> **Task prompt**
Copy out every line below without alteration.

> **Provided records**
★ ★ ★ ★

Simulation summary

r2SCAN+rVV10 gives triclinic AgTcH2F8 (P-1, triclinic) a mean spins with what they induce (Tc) of 2 μB.
r²SCAN gives HfPt12Sn3 (P4/mmm) a plasma frequency of 2.00 eV, a rms Fermi velocity of 3.04 ×10⁵ m/s, a resistivity times mean free path of 39.9 ×10⁻¹⁶ Ω m², a lowest plasma frequency of 1.72 eV, a highest plasma frequency of 2.12 eV and a resistivity times mean free path along best axis of 35.8 ×10⁻¹⁶ Ω m².
r²SCAN gives tetragonal Ca5AgAu2 (I4/mcm, tetragonal) a reflectance (450 nm) of 71 %, a reflectance (550 nm) of 74 %, a reflectance (633 nm) of 74 % and a reflectance (650 nm) of 74 %.
r2SCAN+U shifted to the HSE06 gap gives orthorhombic BiMnO3 a refractive index at long wavelengths of 2.67, an electronic permittivity of 7.11, a refractive index at 589 nm of 3.02, a birefringence at long wavelengths of 0.111, a birefringence at 589 nm of 0.279 and an onset of direct absorption at 1 per μm of 2.17 eV.
r²SCAN gives tetragonal NiCu5Zn2 (P4/mmm, tetragonal) a permittivity at 633 nm (ε1) of -15 and a permittivity at 633 nm (ε2) of 11.
r²SCAN gives monoclinic Ta2Rh3Pt4 (C2/m, monoclinic) a volume of 15.1 Å³ per atom.
r2SCAN+U predicts that Ca4Mg3FeSi8O24 (P1) has an elastic constant (C11) of 238 GPa, an elastic constant (C12) of 66.6 GPa, an elastic constant (C13) of 64.8 GPa, an elastic constant (C22) of 213 GPa, an elastic constant (C23) of 77.1 GPa and an elastic constant (C33) of 208 GPa.
r²SCAN predicts that tetragonal BaMg2CoGa (P4/mmm, tetragonal) has a plasma frequency of 2.06 eV, a rms Fermi velocity of 3.55 ×10⁵ m/s, a resistivity times mean free path of 45.0 ×10⁻¹⁶ Ω m², a lowest plasma frequency of 1.87 eV, a highest plasma frequency of 2.39 eV and a resistivity times mean free path along best axis of 31.8 ×10⁻¹⁶ Ω m².
r²SCAN predicts that orthorhombic Mg5Au2Ge (Pbam, orthorhombic) has an energy of formation of -0.40 eV per atom.
r²SCAN predicts that tetragonal Hf3MnCo2 (P4/mmm, tetragonal) has an absorption of a small sphere in water (400 to 700 nm) of 9.6 μm²/μm³ and an absorption of a small sphere in water (700 to 1350 nm) of 5.8 μm²/μm³.
r²SCAN gives Sr2V(PO4)3 (C2/c) a hole mass (along b) of 3.9 m_e, a hole mass (at 12° from the normal to the bc plane) of 5.9 m_e and a hole mass (at 12° from c) of 32 m_e.
HSE06 predicts that orthorhombic Cs3U2O7 (Cmcm, orthorhombic) has a computed band gap of 2.96 eV.
r²SCAN gives rhombohedral HfCu9In2 (R-3m, rhombohedral) a width of hyperbolic range of 0.00 eV and a mean interband ε2 from 800 to 2500 nm of 59.
r²SCAN gives shandite Rh3Sn2S2 (R-3m, rhombohedral) a magnetisation of 0.050 T and a spin polarisation at Fermi level of 5 %.
r²SCAN predicts that MgZr2Nb (P4/mmm) has a unscreened plasma energy of free electrons of 3.71 eV, a least unscreened plasma energy over polarisations of 3.35 eV, a lowest plasmon of 16.39 eV, a sunlight absorbed by an opaque piece of 40 %, a daylight through a 10 nm film of 21 % and a width of hyperbolic range of 0.00 eV.
r2SCAN+U gives SrMn(CO3)2 (R-3) a mean spins with what they induce (Mn) of 5 μB.
r2SCAN+U+rVV10 predicts that triclinic KAg2VBr6 (P1, triclinic) has an electron density of states mass of 2.5 m_e, an effective density of conduction states at 300 K of 9.8e+19 per cm³, a distance to the next conduction band of its spin of 1.29 eV, a distance to the conduction bottom of the other spin of 1.38 eV, a hole mass of 1.5 m_e and a hole density of states mass of 2.6 m_e.
r2SCAN+rVV10 shifted to the HSE06 gap gives C5H9ErN2O8 (C2221) (remark: 4f levels left out) an onset of direct absorption at 1 per μm of 6.43 eV, a computed onset above band gap of 0.09 eV, an onset of direct absorption at 10 per μm of 6.78 eV, a direct absorption at 589 nm of 0.00 per μm and an efficiency of an ideal solar cell 0.5 μm thick by direct absorption of 0.0 %.
r²SCAN gives rhombohedral La2Pd15Ag2 (R-3m, rhombohedral) a reflectance (450 nm) of 55 %, a reflectance (550 nm) of 55 %, a reflectance (633 nm) of 55 % and a reflectance (650 nm) of 56 %.
r²SCAN predicts that orthorhombic SrCuVO4(OH) (P212121, orthorhombic) has a bulk over shear modulus of 1.89, a longitudinal sound speed of 5.38 km/s, a transverse sound speed of 2.99 km/s, a mean sound speed of 3.33 km/s, a Debye temperature of 435 K and a minimum lattice thermal conductivity of 1.2 W/(m K).
HSE06 predicts that triclinic ZnNi2AsO6 (P1, triclinic) has a computed band gap of 2.15 eV.
r2SCAN+rVV10 predicts that monoclinic BaAu2BiSb (P21/m, monoclinic) (remark: metallic, and in good metals electrons carry most of the heat) has a bulk over shear modulus of 3.02, a longitudinal sound speed of 3.05 km/s, a transverse sound speed of 1.46 km/s, a mean sound speed of 1.64 km/s, a Debye temperature of 163 K and a minimum lattice thermal conductivity of 0.37 W/(m K).
HSE06 predicts that MnV4S8 (F-43m) has a computed least direct gap of 1.30 eV.
r²SCAN gives CaMg5 (Cmmm) a reflectance (450 nm) of 79 %, a reflectance (550 nm) of 83 %, a reflectance (633 nm) of 84 % and a reflectance (650 nm) of 84 %.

★ ★ ★ ★

> **Answer space**
Simulation summary

r2SCAN+rVV10 gives triclinic AgTcH2F8 (P-1, triclinic) a mean spins with what they induce (Tc) of 2 μB.
r²SCAN gives HfPt12Sn3 (P4/mmm) a plasma frequency of 2.00 eV, a rms Fermi velocity of 3.04 ×10⁵ m/s, a resistivity times mean free path of 39.9 ×10⁻¹⁶ Ω m², a lowest plasma frequency of 1.72 eV, a highest plasma frequency of 2.12 eV and a resistivity times mean free path along best axis of 35.8 ×10⁻¹⁶ Ω m².
r²SCAN gives tetragonal Ca5AgAu2 (I4/mcm, tetragonal) a reflectance (450 nm) of 71 %, a reflectance (550 nm) of 74 %, a reflectance (633 nm) of 74 % and a reflectance (650 nm) of 74 %.
r2SCAN+U shifted to the HSE06 gap gives orthorhombic BiMnO3 a refractive index at long wavelengths of 2.67, an electronic permittivity of 7.11, a refractive index at 589 nm of 3.02, a birefringence at long wavelengths of 0.111, a birefringence at 589 nm of 0.279 and an onset of direct absorption at 1 per μm of 2.17 eV.
r²SCAN gives tetragonal NiCu5Zn2 (P4/mmm, tetragonal) a permittivity at 633 nm (ε1) of -15 and a permittivity at 633 nm (ε2) of 11.
r²SCAN gives monoclinic Ta2Rh3Pt4 (C2/m, monoclinic) a volume of 15.1 Å³ per atom.
r2SCAN+U predicts that Ca4Mg3FeSi8O24 (P1) has an elastic constant (C11) of 238 GPa, an elastic constant (C12) of 66.6 GPa, an elastic constant (C13) of 64.8 GPa, an elastic constant (C22) of 213 GPa, an elastic constant (C23) of 77.1 GPa and an elastic constant (C33) of 208 GPa.
r²SCAN predicts that tetragonal BaMg2CoGa (P4/mmm, tetragonal) has a plasma frequency of 2.06 eV, a rms Fermi velocity of 3.55 ×10⁵ m/s, a resistivity times mean free path of 45.0 ×10⁻¹⁶ Ω m², a lowest plasma frequency of 1.87 eV, a highest plasma frequency of 2.39 eV and a resistivity times mean free path along best axis of 31.8 ×10⁻¹⁶ Ω m².
r²SCAN predicts that orthorhombic Mg5Au2Ge (Pbam, orthorhombic) has an energy of formation of -0.40 eV per atom.
r²SCAN predicts that tetragonal Hf3MnCo2 (P4/mmm, tetragonal) has an absorption of a small sphere in water (400 to 700 nm) of 9.6 μm²/μm³ and an absorption of a small sphere in water (700 to 1350 nm) of 5.8 μm²/μm³.
r²SCAN gives Sr2V(PO4)3 (C2/c) a hole mass (along b) of 3.9 m_e, a hole mass (at 12° from the normal to the bc plane) of 5.9 m_e and a hole mass (at 12° from c) of 32 m_e.
HSE06 predicts that orthorhombic Cs3U2O7 (Cmcm, orthorhombic) has a computed band gap of 2.96 eV.
r²SCAN gives rhombohedral HfCu9In2 (R-3m, rhombohedral) a width of hyperbolic range of 0.00 eV and a mean interband ε2 from 800 to 2500 nm of 59.
r²SCAN gives shandite Rh3Sn2S2 (R-3m, rhombohedral) a magnetisation of 0.050 T and a spin polarisation at Fermi level of 5 %.
r²SCAN predicts that MgZr2Nb (P4/mmm) has a unscreened plasma energy of free electrons of 3.71 eV, a least unscreened plasma energy over polarisations of 3.35 eV, a lowest plasmon of 16.39 eV, a sunlight absorbed by an opaque piece of 40 %, a daylight through a 10 nm film of 21 % and a width of hyperbolic range of 0.00 eV.
r2SCAN+U gives SrMn(CO3)2 (R-3) a mean spins with what they induce (Mn) of 5 μB.
r2SCAN+U+rVV10 predicts that triclinic KAg2VBr6 (P1, triclinic) has an electron density of states mass of 2.5 m_e, an effective density of conduction states at 300 K of 9.8e+19 per cm³, a distance to the next conduction band of its spin of 1.29 eV, a distance to the conduction bottom of the other spin of 1.38 eV, a hole mass of 1.5 m_e and a hole density of states mass of 2.6 m_e.
r2SCAN+rVV10 shifted to the HSE06 gap gives C5H9ErN2O8 (C2221) (remark: 4f levels left out) an onset of direct absorption at 1 per μm of 6.43 eV, a computed onset above band gap of 0.09 eV, an onset of direct absorption at 10 per μm of 6.78 eV, a direct absorption at 589 nm of 0.00 per μm and an efficiency of an ideal solar cell 0.5 μm thick by direct absorption of 0.0 %.
r²SCAN gives rhombohedral La2Pd15Ag2 (R-3m, rhombohedral) a reflectance (450 nm) of 55 %, a reflectance (550 nm) of 55 %, a reflectance (633 nm) of 55 % and a reflectance (650 nm) of 56 %.
r²SCAN predicts that orthorhombic SrCuVO4(OH) (P212121, orthorhombic) has a bulk over shear modulus of 1.89, a longitudinal sound speed of 5.38 km/s, a transverse sound speed of 2.99 km/s, a mean sound speed of 3.33 km/s, a Debye temperature of 435 K and a minimum lattice thermal conductivity of 1.2 W/(m K).
HSE06 predicts that triclinic ZnNi2AsO6 (P1, triclinic) has a computed band gap of 2.15 eV.
r2SCAN+rVV10 predicts that monoclinic BaAu2BiSb (P21/m, monoclinic) (remark: metallic, and in good metals electrons carry most of the heat) has a bulk over shear modulus of 3.02, a longitudinal sound speed of 3.05 km/s, a transverse sound speed of 1.46 km/s, a mean sound speed of 1.64 km/s, a Debye temperature of 163 K and a minimum lattice thermal conductivity of 0.37 W/(m K).
HSE06 predicts that MnV4S8 (F-43m) has a computed least direct gap of 1.30 eV.
r²SCAN gives CaMg5 (Cmmm) a reflectance (450 nm) of 79 %, a reflectance (550 nm) of 83 %, a reflectance (633 nm) of 84 % and a reflectance (650 nm) of 84 %.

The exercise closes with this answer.